_Assignment_: Both the line below containing "Ga2Al2As3Sb (space group" and the line containing "E_Hill: 45.47 GPa", along with every line between them, should be repeated exactly; no other line belongs in the answer.

═════ Exercise data ═════

NbRh (space group P21/m)
functional: HSE
computed band gap: 0.00 eV
expt.: NbRh (phase not stated): band gap = 0 eV (a metal, no gap)

Ga2Al2As3Sb (space group C2), -3% biaxial strain in the (001) plane, other dimensions held
functional: GGA-PBEsol
E_strained − E_unstrained: 22.60 meV per atom
mean in-plane stress (negative in compression): -5.312 GPa

Tl2AgNaS2Se2 (space group C2, no. 5)
functional: PET-OMAD-S (machine-learned potential)
Voigt–Reuss–Hill shear modulus: 10.74 GPa
E_Hill: 29.51 GPa
highest zone-center phonon frequency of the computed cell: 272.5 cm^-1
ν_VRH: 0.373
polycrystalline longitudinal sound velocity: 3.060 km s⁻¹
transverse sound velocity v_t of the polycrystalline aggregate: 1.376 km s⁻¹

Li4NBr (space group R-3m, no. 166)
functional: RPA@r²SCAN
ΔH_f: -0.93 eV atom⁻¹

ordered Ba0.25Sr0.75S (space group Cmmm, no. 65)
functional: r²SCAN
ΔH_f: -2.46 eV atom⁻¹

PtZr3Se8 (space group P-3m1, no. 164)
functional: r²SCAN+D3(BJ)
volume per atom: 24.4 Å³ per atom

4Hb-tantalum disulphide, -2.25% biaxial strain in (11-20), no Poisson relaxation
functional: LDA
N(E) within ~0.4 eV of E_F: 0.509 states/eV per atom

ZrSiC2 (space group P63mc), -1.5% biaxial strain in the (0001) plane
functional: M11
computed min. direct gap: 5.863 eV

Ga3BP3Sb (space group P3m1)
functional: GGA-PBEsol
volume per atom: 19.6 Å³ per atom

Li2O (dilithium oxide) (space group Pnma, no. 62), +1.6% uniaxial deformation along [100]
functional: LDA
computed band gap: 5.82 eV
expt.: unstrained Li2O (Fm-3m): band gap = 8.0 eV (single crystal)

PbFe6Si (space group P4/mmm, no. 123)
functional: PBEsol+SOC
net spin moment: 1.45 μ_B/atom

CdI2-type silicon(IV) sulfide, under 4.5 GPa pressure
functional: r²SCAN+D3(BJ)
ΔV/V_0: -8.749 %

BaPtAu4 (space group Cmmm), at 4 GPa
functional: GGA-PBEsol
volume per atom: 20.2 Å³ per atom

ordered GeSe0.25S0.75 (space group Pm, no. 6)
functional: rVV10
m_h* (harmonic average over directions): 0.629 mₑ
Voigt–Reuss–Hill shear modulus: 18.17 GPa
E_Hill: 45.47 GPa
highest zone-center phonon frequency of the computed cell: 296.4 cm^-1
excess enthalpy over a mechanical mixture of Pnma GeSe and Pnma GeS: 5.282 meV per atom
ν_VRH: 0.252

In4BiNi (space group P4/mmm, no. 123)
functional: r²SCAN
volume per atom: 25.4 Å³ per atom

Al2Ga3N4P (space group R3m, no. 160), (10-10)-plane biaxial strain: +1%
functional: r²SCAN
remark: without LO-TO splitting
highest Γ-point phonon frequency: 737 cm^-1

Ti3Ge2Si4 (space group C222, no. 21)
functional: SevenNet-l3i5 (machine-learned potential)
lowest q = 0 optical phonon frequency ν_opt (minus sign if imaginary): 94.77 cm^-1

SrAu2CuSn (space group I-4m2)
functional: PET-MAD-S 1.6 (machine-learned potential)
lowest q = 0 optical phonon frequency ν_opt (minus sign if imaginary): 54.31 cm^-1

Mo2HfSi2C5 (space group R3m, no. 160)
functional: r²SCAN
D_calc: 6.496 g/cm³
average nearest-neighbor distance: 1.959 angstrom
cell parameter a: 3.207 angstrom
lattice constant c: 41.90 angstrom
mean Mo-site bond distance (CN = 4): 2.046 angstrom

VClBr3 (space group Pmn2_1, no. 31)
functional: r²SCAN+D3(BJ)
maximum local spin moment: 0.968 Bohr magnetons

SnPtTe3S (space group P3m1, no. 156)
functional: rev-vdW-DF2
volume per atom: 26.9 Å³ per atom

AlGa2BP4 (space group Amm2, no. 38)
functional: r²SCANh
computed band gap: 1.72 eV

ZnMgSSe (space group R3m, no. 160), -2.4% biaxial strain in (10-10), no Poisson relaxation
functional: r²SCAN
average nearest-neighbor distance: 2.358 angstrom
minimum first-shell distance around Zn: 2.305 angstrom
maximum first-shell Zn–neighbour separation r_max: 2.430 angstrom

Al2Ta2Ti (space group P4/mbm, no. 127)
functional: WC
N(E) within ~0.2 eV of E_F: 0.679 states/eV per atom

In2SSeTe (space group P2_1/m, no. 11), lattice fixed to that of Sb2SSeTe
functional: vdW-DF2
remark: doubtful: the gap is so narrow that the bands may be crossed or inverted
computed band gap: 0.09 eV

MoTa4 (space group R-3m, no. 166)
functional: SCAN+rVV10
volume per atom: 17.0 Å³ per atom

chalcopyrite ZnSiAs2 (space group I-42d)
functional: HSE
computed min. direct gap: 1.799 eV
expt.: smallest direct gap = 2.13 eV (300 K, A transition, electroreflectance)

Mg2ScCu (space group F-43m)
functional: vdW-DF3-opt1
ΔH_f: -0.08 eV atom⁻¹

InGaAlBP4 (space group I-4)
functional: LDA
computed min. direct gap: 1.118 eV

SnInCu10 (space group C2/m, no. 12), (010)-plane biaxial strain: -1.6%
functional: HSE
N(E) within ~0.4 eV of E_F: 0.215 states/eV per atom
E_strained − E_unstrained: 2.801 meV per atom
mean in-plane stress (negative in compression): -1.986 GPa

VAlC2 (space group P3m1)
functional: LAK
N(E) within ~0.2 eV of E_F: 0.261 states/eV per atom
average band velocity magnitude at E_F: 3.665 10⁵ m/s

Au2AgGa (space group I4/mmm)
functional: HSE
N(E) within ~0.2 eV of E_F: 0.290 states/eV per atom
average band velocity magnitude at E_F: 12.13 10⁵ m/s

First-principles data

We ran HISS on O-vacancy defect in a-InGaZnO$_{4}$ cooled at 270 K ps⁻¹ (168-atom sample no. 5, Fermi level at the conduction band minimum, against ½O2) (remark: a learned potential made the glass; not checked against measurements; corrected for the glass's own relaxation) and found that its formation energy of the most favorable site in the +2 charge state is 3.63 eV.
When V_O in amorphous In-Ga-Zn-O (In:Ga:Zn = 1:4:1 at. ratio) (174-atom sample no. 8, Fermi level at the conduction band minimum, against ½O2) is calculated with DFT (r2SCAN) (remark: a learned potential made the glass; not checked against measurements), the formation energy of the most favorable site in the +2 charge state is 2.69 eV and the formation energy of the most favorable site in the 0 charge state is 2.86 eV.
When O-vacancy defect in amorphous Ga$_{2}$O$_{3}$ (180-atom sample no. 4, Fermi level at the conduction band minimum, against ½O2) is calculated with hybrid DFT (HSE06) (remark: a learned potential made the glass; not checked against measurements), the formation energy of the most favorable site in the 0 charge state is 2.87 eV.
When interstitial H in amorphous In-Ga oxide (In:Ga = 1:5) (180-atom sample no. 7, Fermi level at the conduction band minimum, against ½H2) is calculated with hybrid DFT (HSE06) (remark: a learned potential made the glass; not checked against measurements; includes a lasting rearrangement of the glass), the ΔE$_{f}$ of OH adjacent to two trapped electrons at its lowest-energy site (q = -1) is 0.19 eV.
We ran HISS on an O vacancy in amorphous In-Ga oxide (In:Ga = 1:1) (180-atom sample no. 1, Fermi level at the conduction band minimum, against ½O2) (remark: a learned potential made the glass; not checked against measurements) and found that its formation energy of the most favorable site in the 0 charge state is 2.38 eV.
We ran HISS on O-vacancy defect in an a-Ga-Zn-O film composition of Ga:Zn = 1:2 (atomic) (156-atom sample no. 2, Fermi level at the conduction band minimum, against ½O2) (remark: a learned potential made the glass; not checked against measurements) and found that its formation energy of the most favorable site in the +2 charge state is 3.56 eV.
We ran DFT (r2SCAN) on H at an interstitial site in amorphous In-Zn oxide (In:Zn = 2:1 at. ratio) (168-atom sample no. 4, Fermi level at the conduction band minimum, against ½H2) (remark: a learned potential made the glass; not checked against measurements) and found that its formation energy of the most favorable site in the +1 charge state is -1.82 eV and its lowest formation energy over sites at charge -1, considering only hydride configurations at -1 is 0.76 eV.
When interstitial hydrogen in amorphous indium gallium zinc oxide (In:Ga:Zn = 10:1:1) (177-atom sample no. 2, Fermi level at the conduction band minimum, against ½H2) is calculated with DFT (r2SCAN) (remark: a learned potential made the glass; not checked against measurements), the formation energy of the most favorable site in the +1 charge state is -1.74 eV and the lowest formation energy over sites at charge -1, considering only hydride configurations at -1 is 1.02 eV.
We ran DFT (r2SCAN) on H at an interstitial site in amorphous In-Zn oxide (In:Zn = 5:1 at. ratio) (174-atom sample no. 4, Fermi level at the conduction band minimum, against ½H2) (remark: a learned potential made the glass; not checked against measurements) and found that its formation energy of the most favorable site in the +1 charge state is -1.81 eV and its lowest formation energy over sites at charge -1, considering only hydride configurations at -1 is 1.21 eV.
When H interstitial in amorphous In$_{2}$O$_{3}$ (180-atom sample no. 3, Fermi level at the conduction band minimum, against ½H2) is calculated with HSE06 (relaxed in HSE06) (remark: a learned potential made the glass; not checked against measurements; includes a lasting rearrangement of the glass), the ΔE$_{f}$ of OH adjacent to two trapped electrons at its lowest-energy site (q = -1) is -0.42 eV.
When H at an interstitial site in amorphous Ga-Zn oxide (Ga:Zn = 2:1 at. ratio) (168-atom sample no. 4, Fermi level at the conduction band minimum, against ½H2) is calculated with DD-PBE0 (remark: a learned potential made the glass; not checked against measurements), the formation energy of the most favorable site in the +1 charge state is 0.05 eV and the lowest formation energy over sites at charge -1, considering only hydride configurations at -1 is -0.47 eV.
We ran DFT (r2SCAN) on V_O in amorphous In-Ga-Zn-O (In:Ga:Zn = 1:1:4 at. ratio) (mean over samples, Fermi level at the conduction band minimum, against ½O2) (remark: a learned potential made the glass; not checked against measurements) and found that its formation energy of the most favorable site in the +2 charge state is 2.06 eV and its formation energy of the most favorable site in the 0 charge state is 2.74 eV.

═════

_Output for this task_:
Ga2Al2As3Sb (space group C2), -3% biaxial strain in the (001) plane, other dimensions held
functional: GGA-PBEsol
E_strained − E_unstrained: 22.60 meV per atom
mean in-plane stress (negative in compression): -5.312 GPa

Tl2AgNaS2Se2 (space group C2, no. 5)
functional: PET-OMAD-S (machine-learned potential)
Voigt–Reuss–Hill shear modulus: 10.74 GPa
E_Hill: 29.51 GPa
highest zone-center phonon frequency of the computed cell: 272.5 cm^-1
ν_VRH: 0.373
polycrystalline longitudinal sound velocity: 3.060 km s⁻¹
transverse sound velocity v_t of the polycrystalline aggregate: 1.376 km s⁻¹

Li4NBr (space group R-3m, no. 166)
functional: RPA@r²SCAN
ΔH_f: -0.93 eV atom⁻¹

ordered Ba0.25Sr0.75S (space group Cmmm, no. 65)
functional: r²SCAN
ΔH_f: -2.46 eV atom⁻¹

PtZr3Se8 (space group P-3m1, no. 164)
functional: r²SCAN+D3(BJ)
volume per atom: 24.4 Å³ per atom

4Hb-tantalum disulphide, -2.25% biaxial strain in (11-20), no Poisson relaxation
functional: LDA
N(E) within ~0.4 eV of E_F: 0.509 states/eV per atom

ZrSiC2 (space group P63mc), -1.5% biaxial strain in the (0001) plane
functional: M11
computed min. direct gap: 5.863 eV

Ga3BP3Sb (space group P3m1)
functional: GGA-PBEsol
volume per atom: 19.6 Å³ per atom

Li2O (dilithium oxide) (space group Pnma, no. 62), +1.6% uniaxial deformation along [100]
functional: LDA
computed band gap: 5.82 eV
expt.: unstrained Li2O (Fm-3m): band gap = 8.0 eV (single crystal)

PbFe6Si (space group P4/mmm, no. 123)
functional: PBEsol+SOC
net spin moment: 1.45 μ_B/atom

CdI2-type silicon(IV) sulfide, under 4.5 GPa pressure
functional: r²SCAN+D3(BJ)
ΔV/V_0: -8.749 %

BaPtAu4 (space group Cmmm), at 4 GPa
functional: GGA-PBEsol
volume per atom: 20.2 Å³ per atom

ordered GeSe0.25S0.75 (space group Pm, no. 6)
functional: rVV10
m_h* (harmonic average over directions): 0.629 mₑ
Voigt–Reuss–Hill shear modulus: 18.17 GPa
E_Hill: 45.47 GPa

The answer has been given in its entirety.